**What this task involves:**
Retype only the stretch of lines that starts with the line containing "The approximate r2SCAN functional places" and ends with the last line of the records, both included, exactly.

Records for the task below:

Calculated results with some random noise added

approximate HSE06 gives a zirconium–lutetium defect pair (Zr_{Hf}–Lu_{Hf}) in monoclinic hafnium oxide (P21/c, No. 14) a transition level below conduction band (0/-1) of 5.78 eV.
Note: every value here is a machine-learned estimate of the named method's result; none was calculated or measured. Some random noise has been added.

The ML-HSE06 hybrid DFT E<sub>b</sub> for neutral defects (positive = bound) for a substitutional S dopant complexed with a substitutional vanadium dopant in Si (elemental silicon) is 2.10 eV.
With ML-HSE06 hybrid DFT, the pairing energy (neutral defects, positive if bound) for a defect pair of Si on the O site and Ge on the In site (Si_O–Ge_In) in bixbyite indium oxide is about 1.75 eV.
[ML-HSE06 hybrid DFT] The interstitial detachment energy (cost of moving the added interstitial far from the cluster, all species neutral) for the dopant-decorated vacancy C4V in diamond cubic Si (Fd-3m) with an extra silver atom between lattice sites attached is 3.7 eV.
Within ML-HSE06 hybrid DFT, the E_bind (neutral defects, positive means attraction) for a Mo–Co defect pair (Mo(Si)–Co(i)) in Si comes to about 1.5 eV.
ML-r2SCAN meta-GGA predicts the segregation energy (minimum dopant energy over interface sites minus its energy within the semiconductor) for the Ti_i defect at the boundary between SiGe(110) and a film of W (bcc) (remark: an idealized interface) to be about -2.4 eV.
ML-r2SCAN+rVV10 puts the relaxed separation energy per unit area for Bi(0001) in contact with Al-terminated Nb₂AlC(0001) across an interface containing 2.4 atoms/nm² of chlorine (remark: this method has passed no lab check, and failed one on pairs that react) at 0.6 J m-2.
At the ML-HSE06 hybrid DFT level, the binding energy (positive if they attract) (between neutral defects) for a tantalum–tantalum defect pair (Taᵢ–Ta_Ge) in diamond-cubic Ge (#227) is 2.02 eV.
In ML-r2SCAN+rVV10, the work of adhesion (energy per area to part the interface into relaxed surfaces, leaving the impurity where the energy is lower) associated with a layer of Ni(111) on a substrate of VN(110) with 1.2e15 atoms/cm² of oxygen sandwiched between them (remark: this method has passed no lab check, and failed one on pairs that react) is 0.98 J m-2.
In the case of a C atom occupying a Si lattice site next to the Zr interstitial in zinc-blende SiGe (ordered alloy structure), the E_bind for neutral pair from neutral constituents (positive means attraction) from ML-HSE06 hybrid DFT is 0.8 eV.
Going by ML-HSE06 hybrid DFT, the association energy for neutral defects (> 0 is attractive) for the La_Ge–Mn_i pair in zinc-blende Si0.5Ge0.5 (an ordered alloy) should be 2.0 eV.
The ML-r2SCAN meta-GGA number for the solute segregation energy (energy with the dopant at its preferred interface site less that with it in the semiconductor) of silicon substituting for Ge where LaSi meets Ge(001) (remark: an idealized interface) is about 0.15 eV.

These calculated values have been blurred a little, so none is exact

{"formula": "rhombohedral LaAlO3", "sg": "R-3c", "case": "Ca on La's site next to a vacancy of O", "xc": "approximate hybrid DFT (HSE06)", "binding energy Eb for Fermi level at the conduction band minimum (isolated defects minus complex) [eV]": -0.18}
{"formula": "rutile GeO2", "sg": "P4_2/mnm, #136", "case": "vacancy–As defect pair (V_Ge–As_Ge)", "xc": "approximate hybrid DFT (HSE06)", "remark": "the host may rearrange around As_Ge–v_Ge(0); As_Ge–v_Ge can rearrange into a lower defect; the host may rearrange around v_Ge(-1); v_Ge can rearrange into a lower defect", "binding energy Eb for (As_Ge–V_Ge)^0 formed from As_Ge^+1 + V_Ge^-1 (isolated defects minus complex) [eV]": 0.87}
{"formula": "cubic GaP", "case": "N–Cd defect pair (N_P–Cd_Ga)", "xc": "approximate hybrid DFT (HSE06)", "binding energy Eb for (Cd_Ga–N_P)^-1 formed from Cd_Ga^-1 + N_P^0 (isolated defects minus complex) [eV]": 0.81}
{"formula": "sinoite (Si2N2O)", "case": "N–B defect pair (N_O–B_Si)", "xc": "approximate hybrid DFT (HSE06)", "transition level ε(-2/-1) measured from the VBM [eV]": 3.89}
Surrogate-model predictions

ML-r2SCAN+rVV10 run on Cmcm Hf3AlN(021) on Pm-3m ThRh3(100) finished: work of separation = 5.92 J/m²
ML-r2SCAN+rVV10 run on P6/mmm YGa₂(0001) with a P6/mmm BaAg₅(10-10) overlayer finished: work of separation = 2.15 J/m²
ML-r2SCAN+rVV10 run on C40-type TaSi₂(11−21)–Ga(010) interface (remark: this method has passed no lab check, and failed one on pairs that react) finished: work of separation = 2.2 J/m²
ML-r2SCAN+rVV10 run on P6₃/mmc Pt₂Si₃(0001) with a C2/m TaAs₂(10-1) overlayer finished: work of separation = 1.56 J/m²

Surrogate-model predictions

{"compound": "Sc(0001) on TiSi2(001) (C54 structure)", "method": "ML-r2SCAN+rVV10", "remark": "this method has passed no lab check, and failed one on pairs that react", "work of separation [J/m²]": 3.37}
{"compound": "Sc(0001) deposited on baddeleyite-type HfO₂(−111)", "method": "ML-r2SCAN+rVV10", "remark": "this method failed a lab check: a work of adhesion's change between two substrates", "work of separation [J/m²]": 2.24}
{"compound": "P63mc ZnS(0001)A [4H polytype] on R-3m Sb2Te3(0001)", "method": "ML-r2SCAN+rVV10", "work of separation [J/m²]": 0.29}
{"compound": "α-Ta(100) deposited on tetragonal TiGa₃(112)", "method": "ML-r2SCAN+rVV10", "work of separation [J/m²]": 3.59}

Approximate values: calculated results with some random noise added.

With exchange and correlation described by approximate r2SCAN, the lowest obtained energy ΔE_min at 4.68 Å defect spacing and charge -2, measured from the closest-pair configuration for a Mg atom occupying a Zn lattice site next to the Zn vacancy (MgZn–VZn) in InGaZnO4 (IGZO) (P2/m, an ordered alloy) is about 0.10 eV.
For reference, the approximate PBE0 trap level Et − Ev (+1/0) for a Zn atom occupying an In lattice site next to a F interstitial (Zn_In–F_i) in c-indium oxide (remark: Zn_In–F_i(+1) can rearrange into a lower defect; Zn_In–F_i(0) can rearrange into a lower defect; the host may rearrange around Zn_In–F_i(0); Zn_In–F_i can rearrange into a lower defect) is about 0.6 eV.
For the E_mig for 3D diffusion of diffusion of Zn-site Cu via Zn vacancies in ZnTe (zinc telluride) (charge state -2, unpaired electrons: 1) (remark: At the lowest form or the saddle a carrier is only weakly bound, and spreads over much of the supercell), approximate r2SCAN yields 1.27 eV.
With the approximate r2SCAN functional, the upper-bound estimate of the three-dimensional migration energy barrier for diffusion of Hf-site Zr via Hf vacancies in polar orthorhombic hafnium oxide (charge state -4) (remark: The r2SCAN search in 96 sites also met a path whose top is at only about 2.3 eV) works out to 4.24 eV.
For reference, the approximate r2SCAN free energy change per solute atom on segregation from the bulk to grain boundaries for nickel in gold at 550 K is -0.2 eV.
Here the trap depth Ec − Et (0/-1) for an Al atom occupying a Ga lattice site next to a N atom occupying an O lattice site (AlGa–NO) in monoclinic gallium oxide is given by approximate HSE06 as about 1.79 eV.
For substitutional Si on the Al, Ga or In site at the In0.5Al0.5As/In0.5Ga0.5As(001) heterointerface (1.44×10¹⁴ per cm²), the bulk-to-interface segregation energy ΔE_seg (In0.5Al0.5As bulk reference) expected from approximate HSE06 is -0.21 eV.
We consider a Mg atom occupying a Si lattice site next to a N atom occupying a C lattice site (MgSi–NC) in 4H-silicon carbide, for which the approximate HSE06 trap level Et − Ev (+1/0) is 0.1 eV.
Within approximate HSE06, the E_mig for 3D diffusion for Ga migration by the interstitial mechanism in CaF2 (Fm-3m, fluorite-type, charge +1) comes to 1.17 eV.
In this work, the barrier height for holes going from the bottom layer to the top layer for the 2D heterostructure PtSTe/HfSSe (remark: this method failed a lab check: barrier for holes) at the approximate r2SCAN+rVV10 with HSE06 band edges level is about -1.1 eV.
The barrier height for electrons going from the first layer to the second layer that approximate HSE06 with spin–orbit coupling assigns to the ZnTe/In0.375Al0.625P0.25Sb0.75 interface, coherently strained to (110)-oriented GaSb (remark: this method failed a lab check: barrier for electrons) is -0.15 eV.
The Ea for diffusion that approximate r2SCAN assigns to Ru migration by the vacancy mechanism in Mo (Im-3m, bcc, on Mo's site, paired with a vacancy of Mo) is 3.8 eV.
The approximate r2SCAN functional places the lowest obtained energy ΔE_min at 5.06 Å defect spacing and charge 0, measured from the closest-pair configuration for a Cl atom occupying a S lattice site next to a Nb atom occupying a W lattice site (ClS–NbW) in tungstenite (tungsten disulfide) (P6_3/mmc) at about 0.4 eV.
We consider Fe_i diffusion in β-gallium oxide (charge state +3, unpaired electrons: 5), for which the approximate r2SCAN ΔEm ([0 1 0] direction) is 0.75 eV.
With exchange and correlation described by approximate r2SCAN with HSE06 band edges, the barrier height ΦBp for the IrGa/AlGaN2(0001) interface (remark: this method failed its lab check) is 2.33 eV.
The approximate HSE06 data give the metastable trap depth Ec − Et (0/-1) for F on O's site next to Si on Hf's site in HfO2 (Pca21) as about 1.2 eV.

End of Records for the task.

**Reply to the exercise:**
The approximate r2SCAN functional places the lowest obtained energy ΔE_min at 5.06 Å defect spacing and charge 0, measured from the closest-pair configuration for a Cl atom occupying a S lattice site next to a Nb atom occupying a W lattice site (ClS–NbW) in tungstenite (tungsten disulfide) (P6_3/mmc) at about 0.4 eV.
We consider Fe_i diffusion in β-gallium oxide (charge state +3, unpaired electrons: 5), for which the approximate r2SCAN ΔEm ([0 1 0] direction) is 0.75 eV.
With exchange and correlation described by approximate r2SCAN with HSE06 band edges, the barrier height ΦBp for the IrGa/AlGaN2(0001) interface (remark: this method failed its lab check) is 2.33 eV.
The approximate HSE06 data give the metastable trap depth Ec − Et (0/-1) for F on O's site next to Si on Hf's site in HfO2 (Pca21) as about 1.2 eV.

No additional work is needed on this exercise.